• What this task involves: From the entries below, output the line with "Au 1.431 5.669 14.258" and each following line up to and including the line with "Au 1.44 7.356 19.046", exactly as written.

Stored data
**********
Au -1.433 31.272 8.126
Au 1.43 31.274 8.125
Au 0 11.9 8.163
Au 2.865 11.9 8.157
Au 1.434 14.285 8.44
Au 4.296 14.285 8.442
Au 2.863 33.596 8.445
Au -0.004 33.598 8.455
Au 0 16.677 8.909
Au 2.863 16.682 8.889
Au -1.407 35.933 8.896
Au 1.397 35.926 8.895
Au 5.711 0.075 9.078
Au 0 21.356 9.614
Au 1.457 2.262 9.686
Au 4.272 2.279 9.685
Au 2.866 21.296 9.674
Au 2.864 4.824 9.832
Au 0 4.868 9.838
Au -1.433 23.96 9.811
Au 1.435 23.96 9.809
Au 1.435 7.335 10.109
Au 4.293 7.335 10.11
Au 0 26.426 10.092
Au 2.865 26.422 10.093
Au 0 9.829 10.402
Au 2.865 9.821 10.409
Au -1.433 28.896 10.393
Au 1.432 28.897 10.393
Au 1.436 12.332 10.689
Au 4.293 12.332 10.689
Au -0.001 31.384 10.685
Au 2.865 31.389 10.681
Au 0.001 10.877 15.281
Au 2.865 10.875 15.285
Au -1.431 29.894 15.297
Au 1.43 29.896 15.297
Au 1.43 13.395 15.583
Au 4.302 13.393 15.582
Au -0.002 32.372 15.585
Au 2.865 32.364 15.587
Au 2.866 15.895 15.847
Au 0.001 15.943 15.863
Au -1.437 34.831 15.877
Au 1.431 34.83 15.877
Au 1.408 18.595 15.962
Au 4.325 18.573 15.963
Au 2.863 37.386 16.016
Au -0.003 37.387 16.085
Au 2.891 20.756 16.699
Au 2.872 3.945 16.804
Au -1.399 23.049 16.82
Au 1.414 23.04 16.818
Au 0.008 3.987 16.862
Au 1.44 6.398 17.212
Au 4.297 6.398 17.21
Au 0.005 25.443 17.212
Au 2.868 25.46 17.218
Au 0.001 8.79 17.511
Au 2.866 8.798 17.504
Au -1.428 27.842 17.528
Au 1.429 27.842 17.527
Au -0.032 1.469 17.631
Au 1.429 11.179 17.806
Au 4.303 11.179 17.805
Au -0.001 30.224 17.848
Au 2.864 30.227 17.838
Au 2.866 13.539 18.117
Au 0 13.556 18.11
Au -1.43 32.599 18.137
Au 1.423 32.6 18.137
Au 0.002 18.251 18.335
Au 2.866 18.331 18.3
Au 1.451 15.904 18.395
Au 4.281 15.903 18.398
Au -0.007 34.988 18.406
Au 2.86 34.952 18.418
Au -1.438 37.37 18.451
Au 1.418 37.362 18.457

A (10-14) slab (Au87), relaxed in r2SCAN+rVV10 with the first 29 atoms held:
87
Lattice="5.7305 0 0 0 19.7423 0 0 0 26.1161" pbc="T T F"
Au 1.438 12.451 11.849
Au 4.293 12.451 11.849
Au 2.865 15.089 11.786
Au 1.428 2.302 11.942
Au 4.303 2.302 11.942
Au 0 4.838 11.923
Au 2.865 4.837 11.921
Au 1.433 7.376 11.896
Au 4.298 7.376 11.896
Au 0 9.915 11.87
Au 2.865 9.914 11.869
Au 0 15.015 11.852
Au 2.865 19.479 11.94
Au 0 19.406 12.006
Au 1.4 15.828 14.137
Au 4.33 15.828 14.137
Au 0 8.208 14.234
Au 2.865 8.208 14.234
Au 1.431 10.747 14.209
Au 4.3 10.747 14.209
Au 0 13.296 14.179
Au 2.865 13.279 14.179
Au 2.865 18.079 14.234
Au 1.4 0.588 14.33
Au 4.33 0.588 14.33
Au 0 3.119 14.288
Au 2.865 3.136 14.288
Au 1.431 5.669 14.258
Au 4.3 5.669 14.258
Au 1.432 5.835 7.047
Au 4.299 5.835 7.047
Au 0 8.233 7.045
Au 2.865 8.23 7.041
Au 1.422 1.074 7.052
Au 4.308 1.074 7.052
Au 0 3.449 7.052
Au 2.865 3.443 7.063
Au 1.432 10.638 7.069
Au 4.298 10.638 7.069
Au 0 13.065 7.317
Au 2.865 13.059 7.274
Au 0 18.435 7.406
Au 2.865 18.475 7.369
Au 0 16.407 9.378
Au 1.434 3.986 9.548
Au 4.296 3.986 9.548
Au 0 6.485 9.533
Au 2.865 6.481 9.535
Au 1.438 8.979 9.508
Au 4.292 8.979 9.508
Au 1.472 14.15 9.487
Au 4.258 14.15 9.487
Au 0 1.497 9.583
Au 2.865 1.468 9.582
Au 0 11.476 9.569
Au 2.865 11.512 9.562
Au 1.461 18.648 9.768
Au 4.269 18.648 9.768
Au 0 16.683 16.407
Au 1.427 14.061 16.536
Au 4.304 14.061 16.536
Au 2.865 16.614 16.499
Au 2.865 1.286 16.641
Au 0 1.388 16.577
Au 1.438 4.034 16.591
Au 4.292 4.034 16.591
Au 0 6.564 16.611
Au 2.865 6.559 16.611
Au 1.433 9.061 16.596
Au 4.297 9.061 16.596
Au 0 11.558 16.573
Au 2.865 11.561 16.573
Au 1.432 2.332 18.849
Au 4.298 2.332 18.849
Au 1.428 17.243 18.793
Au 4.303 17.243 18.793
Au 0 19.576 18.763
Au 2.865 14.795 18.926
Au 2.865 4.837 19.008
Au 0 4.884 19.008
Au 1.44 7.356 19.046
Au 4.291 7.356 19.046
Au 0 9.835 19.031
Au 2.865 9.84 19.041
Au 1.439 12.309 19.015
Au 4.292 12.309 19.015
Au 0 14.747 18.95

A (10-11) slab (Au87), relaxed in r2SCAN+rVV10 with the first 29 atoms held:
87
Lattice="5.7305 0 0 -2.8652 18.6738 0 0 0 28.448" pbc="T T F"
Au 2.865 1.842 12.099
Au 0 1.93 12.053
Au -1.431 11.581 12.064
Au 1.431 11.581 12.064
Au 1.438 4.412 12.697
Au 4.293 4.412 12.697
Au 2.865 14.041 12.669
Au 0 14.057 12.673
Au 0 6.873 13.312
Au 2.865 6.873 13.314
Au -1.4 16.519 13.266
Au 1.4 16.519 13.266
Au 0 0 13.923
Au -1.433 9.337 13.923
Au 1.433 9.337 13.923
Au 0 11.801 14.532
Au 2.865 11.801 14.534
Au 1.465 2.155 14.581
Au 4.265 2.155 14.581
Au -1.428 14.261 15.149
Au 1.428 14.261 15.149
Au 0 4.633 15.178
Au 2.865 4.616 15.173
Au 0 16.831 15.748
Au 1.434 7.093 15.782
Au 4.296 7.093 15.782
Au 2.865 16.744 15.793
Au 0 9.557 16.395
Au 2.865 9.557 16.395
Au -1.435 11.33 7.197
Au 1.436 11.328 7.198
Au 0 1.982 7.374
Au 2.867 1.964 7.369
Au 1.441 4.332 7.646
Au 4.291 4.333 7.646
Au 0.001 13.692 7.625
Au 2.865 13.692 7.654
Au 0 6.619 8.228
Au 2.867 6.628 8.217
Au -1.46 15.962 8.433
Au 1.463 15.963 8.431
Au 1.433 8.946 8.746
Au 4.299 8.948 8.742
Au 0.001 18.224 8.714
Au 0.001 11.292 9.624
Au 2.866 11.282 9.631
Au 1.412 1.622 9.745
Au 4.319 1.622 9.745
Au -0.001 4.185 10.204
Au 2.866 4.216 10.217
Au -1.433 13.778 10.225
Au 1.431 13.781 10.226
Au 1.43 6.658 10.785
Au 4.3 6.66 10.785
Au 0.001 16.48 10.857
Au 2.867 16.463 10.852
Au 0 9.071 11.413
Au 2.865 9.069 11.418
Au -0.001 2.202 17.001
Au 2.865 2.202 16.993
Au -1.436 12.056 17.054
Au 1.436 12.058 17.055
Au 1.432 4.883 17.615
Au 4.3 4.885 17.615
Au -0.001 14.466 17.66
Au 2.866 14.504 17.67
Au -1.452 17.072 18.099
Au 1.45 17.071 18.1
Au 0 7.324 18.281
Au 2.864 7.317 18.286
Au -1.433 9.777 18.832
Au 1.432 9.779 18.832
Au 2.863 0.475 19.138
Au 1.4 2.733 19.435
Au 4.328 2.733 19.434
Au -0.002 12.096 19.713
Au 2.864 12.1 19.691
Au 0 5.022 20.195
Au 2.864 5.024 20.209
Au -1.43 14.401 20.237
Au 1.427 14.402 20.237
Au -0.002 16.761 20.491
Au 2.864 16.762 20.472
Au 1.432 7.317 20.868
Au 4.298 7.317 20.866
Au 0 9.691 21.257
Au 2.865 9.697 21.26

A (2 0 -2 11) slab (Au145), relaxed in r2SCAN+rVV10 with the first 54 atoms held:
145
Lattice="5.7305 0 0 -2.8652 41.4127 0 0 0 25.2305" pbc="T T F"
Au 1.431 9.469 10.764
Au 4.3 9.469 10.764
Au 0 30.175 10.765
Au 2.865 30.176 10.767
Au 0 6.939 11.082
Au 2.865 6.956 11.08
Au -1.438 27.658 11.073
Au 1.438 27.658 11.073
Au 1.4 4.428 11.41
Au 4.33 4.428 11.41
Au 2.865 25.044 11.434
Au 0 25.11 11.36
Au 2.865 2.181 11.568
Au 0 20.73 11.702
Au -1.465 41.346 11.726
Au 1.465 41.346 11.726
Au 2.865 20.664 11.776
Au 1.428 18.116 12.063
Au 4.303 18.116 12.063
Au 0 38.818 12.056
Au 2.865 38.835 12.054
Au 0 15.597 12.369
Au 2.865 15.599 12.371
Au -1.434 36.305 12.372
Au 1.434 36.305 12.372
Au 1.433 13.079 12.682
Au 4.298 13.079 12.682
Au 0 33.785 12.682
Au 2.865 33.785 12.682
Au 0 10.559 12.994
Au 2.865 10.56 12.996
Au -1.434 31.265 12.993
Au 1.434 31.265 12.993
Au 1.438 8.042 13.302
Au 4.293 8.042 13.302
Au 2.865 28.735 13.311
Au 0 28.752 13.309
Au 0 5.494 13.589
Au -1.465 26.225 13.639
Au 1.465 26.225 13.639
Au 2.865 5.428 13.663
Au 0 23.977 13.797
Au 0 1.114 13.931
Au 2.865 1.048 14.005
Au -1.465 21.73 13.955
Au 1.465 21.73 13.955
Au 0 19.202 14.285
Au 2.865 19.219 14.283
Au -1.438 39.912 14.292
Au 1.438 39.912 14.292
Au 1.434 16.689 14.601
Au 4.296 16.689 14.601
Au 0 37.395 14.6
Au 2.865 37.394 14.598
Au 2.871 41.119 7.069
Au -1.4 38.865 7.424
Au 1.407 38.866 7.424
Au 2.868 36.422 7.539
Au 0.003 36.452 7.534
Au 1.428 15.844 7.569
Au 4.297 15.845 7.569
Au -0.004 18.317 7.587
Au 2.861 18.303 7.581
Au -0.002 13.419 7.774
Au 2.863 13.419 7.777
Au -1.422 34.032 7.772
Au 1.426 34.032 7.771
Au 1.431 11.015 8.052
Au 4.298 11.016 8.052
Au 0.001 31.633 8.062
Au 2.866 31.645 8.071
Au 0 8.624 8.383
Au 2.866 8.632 8.369
Au -1.43 29.258 8.389
Au 1.43 29.258 8.387
Au 1.445 6.248 8.631
Au 4.286 6.247 8.631
Au -0.002 26.87 8.684
Au 2.863 26.889 8.658
Au 0.001 3.905 9.045
Au 2.865 3.857 9.127
Au -1.421 24.504 9.058
Au 1.413 24.51 9.056
Au 1.425 19.86 9.453
Au 4.297 19.861 9.455
Au 0 40.246 9.537
Au 2.85 22.307 9.644
Au 2.865 40.245 9.584
Au 2.864 16.936 9.936
Au 0 16.962 9.933
Au -1.43 37.591 9.887
Au 1.431 37.592 9.887
Au 1.428 14.417 10.135
Au 4.301 14.418 10.134
Au 0.001 35.097 10.14
Au 2.866 35.1 10.135
Au -0.001 11.937 10.44
Au 2.865 11.941 10.439
Au -1.432 32.638 10.437
Au 1.433 32.637 10.438
Au 0.001 14.225 14.939
Au 2.866 14.226 14.938
Au -1.432 34.93 14.934
Au 1.431 34.929 14.935
Au 0 32.465 15.244
Au 2.865 32.467 15.239
Au 1.435 11.755 15.257
Au 4.298 11.754 15.258
Au 0.014 3.45 15.407
Au 0.002 9.215 15.444
Au 2.867 9.215 15.444
Au -1.433 29.974 15.459
Au 1.432 29.975 15.459
Au -0.001 27.233 15.823
Au 2.866 27.263 15.838
Au 1.448 5.725 16
Au 4.289 5.723 15.998
Au 0 21.419 16.306
Au 1.457 1.354 16.365
Au 4.28 1.359 16.364
Au 2.865 21.402 16.355
Au 0.002 40.441 16.78
Au 2.868 40.428 16.789
Au 1.428 19.098 16.871
Au 4.303 19.098 16.871
Au -1.428 38.088 17.054
Au 1.43 38.089 17.052
Au 0 16.766 17.16
Au 2.865 16.771 17.16
Au 0 35.743 17.372
Au 2.866 35.74 17.359
Au 1.435 14.444 17.486
Au 4.297 14.444 17.485
Au 0.003 7.426 17.596
Au 2.868 7.427 17.576
Au -1.432 33.38 17.648
Au 1.432 33.381 17.648
Au 0.001 12.124 17.797
Au 2.867 12.12 17.798
Au -1.427 28.58 17.837
Au 1.427 28.579 17.836
Au 1.434 9.779 17.921
Au 4.301 9.779 17.922
Au 0 31.003 17.876
Au 2.865 31.001 17.87

A (20-25) slab (Au145), relaxed in r2SCAN+rVV10 with the first 58 atoms held:
145
Lattice="5.7305 0 0 -2.8652 38.1092 0 0 0 27.7947" pbc="T T F"
Au 0 19.593 11.637
Au 0 2.667 12.011
Au 2.865 2.748 11.954
Au -1.465 21.815 12.009
Au 1.465 21.815 12.009
Au 1.428 5.293 12.271
Au 4.303 5.293 12.271
Au 0 24.35 12.28
Au 2.865 24.333 12.278
Au 0 7.813 12.563
Au 2.865 7.813 12.561
Au -1.434 26.867 12.56
Au 1.434 26.867 12.56
Au 1.433 10.335 12.848
Au 4.298 10.335 12.848
Au 0 29.39 12.848
Au 2.865 29.39 12.848
Au 0 12.858 13.134
Au 2.865 12.857 13.132
Au -1.434 31.912 13.135
Au 1.434 31.912 13.135
Au 1.438 15.377 13.424
Au 4.293 15.377 13.424
Au 0 34.43 13.416
Au 2.865 34.447 13.418
Au 0 17.922 13.741
Au 2.865 18.003 13.685
Au -1.465 36.964 13.687
Au 1.465 36.964 13.687
Au 2.865 1.077 14.059
Au 1.4 3.299 14.431
Au 4.33 3.299 14.431
Au 0 22.26 14.433
Au 2.865 22.342 14.377
Au 0 5.817 14.7
Au 2.865 5.834 14.702
Au -1.428 24.886 14.693
Au 1.428 24.886 14.693
Au 1.431 8.351 14.983
Au 4.3 8.351 14.983
Au 0 27.406 14.986
Au 2.865 27.406 14.984
Au 0 10.874 15.27
Au 2.865 10.874 15.27
Au -1.433 29.928 15.27
Relaxed crystal structures

FeInO3 (P63/mmc), relaxed in PBE:
{"group": "P6_3/mmc", "cell": {"a": 3.359, "c": 12.348}, "sites": [["Fe", "2c", "1/3", "2/3", 0.25], ["In", "2a", 0, 0, 0], ["O", "2b", 0, 0, 0.25], ["O", "4f", "1/3", "2/3", 0.0868]]}

Li2FeO4 (I-42d), relaxed in PBE:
**********
• Completed exercise:
Au 1.431 5.669 14.258
Au 4.3 5.669 14.258
Au 1.432 5.835 7.047
Au 4.299 5.835 7.047
Au 0 8.233 7.045
Au 2.865 8.23 7.041
Au 1.422 1.074 7.052
Au 4.308 1.074 7.052
Au 0 3.449 7.052
Au 2.865 3.443 7.063
Au 1.432 10.638 7.069
Au 4.298 10.638 7.069
Au 0 13.065 7.317
Au 2.865 13.059 7.274
Au 0 18.435 7.406
Au 2.865 18.475 7.369
Au 0 16.407 9.378
Au 1.434 3.986 9.548
Au 4.296 3.986 9.548
Au 0 6.485 9.533
Au 2.865 6.481 9.535
Au 1.438 8.979 9.508
Au 4.292 8.979 9.508
Au 1.472 14.15 9.487
Au 4.258 14.15 9.487
Au 0 1.497 9.583
Au 2.865 1.468 9.582
Au 0 11.476 9.569
Au 2.865 11.512 9.562
Au 1.461 18.648 9.768
Au 4.269 18.648 9.768
Au 0 16.683 16.407
Au 1.427 14.061 16.536
Au 4.304 14.061 16.536
Au 2.865 16.614 16.499
Au 2.865 1.286 16.641
Au 0 1.388 16.577
Au 1.438 4.034 16.591
Au 4.292 4.034 16.591
Au 0 6.564 16.611
Au 2.865 6.559 16.611
Au 1.433 9.061 16.596
Au 4.297 9.061 16.596
Au 0 11.558 16.573
Au 2.865 11.561 16.573
Au 1.432 2.332 18.849
Au 4.298 2.332 18.849
Au 1.428 17.243 18.793
Au 4.303 17.243 18.793
Au 0 19.576 18.763
Au 2.865 14.795 18.926
Au 2.865 4.837 19.008
Au 0 4.884 19.008
Au 1.44 7.356 19.046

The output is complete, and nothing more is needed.